▶ [PROBLEM STATEMENT] State the number of lines in the following material that contain the string "elastic", and nothing else.

▶ [INPUT DATA]

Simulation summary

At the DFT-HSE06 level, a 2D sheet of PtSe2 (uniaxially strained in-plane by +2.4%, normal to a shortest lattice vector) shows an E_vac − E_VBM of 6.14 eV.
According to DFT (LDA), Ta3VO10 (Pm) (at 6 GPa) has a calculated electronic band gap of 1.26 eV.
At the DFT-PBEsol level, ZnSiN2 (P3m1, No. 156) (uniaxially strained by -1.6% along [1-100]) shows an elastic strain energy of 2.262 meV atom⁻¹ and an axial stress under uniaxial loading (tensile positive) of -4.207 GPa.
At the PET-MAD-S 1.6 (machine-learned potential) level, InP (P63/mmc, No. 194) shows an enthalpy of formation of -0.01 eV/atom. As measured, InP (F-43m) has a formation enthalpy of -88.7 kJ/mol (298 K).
...
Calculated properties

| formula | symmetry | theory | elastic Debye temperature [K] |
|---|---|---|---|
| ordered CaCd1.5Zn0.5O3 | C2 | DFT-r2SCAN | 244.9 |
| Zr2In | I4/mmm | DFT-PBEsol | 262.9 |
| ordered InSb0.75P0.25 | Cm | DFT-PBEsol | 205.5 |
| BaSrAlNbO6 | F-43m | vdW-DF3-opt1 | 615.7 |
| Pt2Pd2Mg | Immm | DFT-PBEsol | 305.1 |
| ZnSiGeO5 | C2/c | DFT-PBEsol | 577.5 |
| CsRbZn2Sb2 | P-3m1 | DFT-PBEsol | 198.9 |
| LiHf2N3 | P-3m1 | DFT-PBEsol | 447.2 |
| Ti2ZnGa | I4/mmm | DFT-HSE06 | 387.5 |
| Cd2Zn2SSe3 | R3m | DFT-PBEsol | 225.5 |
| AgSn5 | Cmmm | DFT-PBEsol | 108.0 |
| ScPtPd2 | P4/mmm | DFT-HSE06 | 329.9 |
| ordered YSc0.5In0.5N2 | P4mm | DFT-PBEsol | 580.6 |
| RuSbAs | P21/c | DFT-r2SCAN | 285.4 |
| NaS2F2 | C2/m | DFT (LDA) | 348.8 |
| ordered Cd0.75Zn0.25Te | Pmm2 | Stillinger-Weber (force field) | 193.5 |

▶ [RESPONSE] 2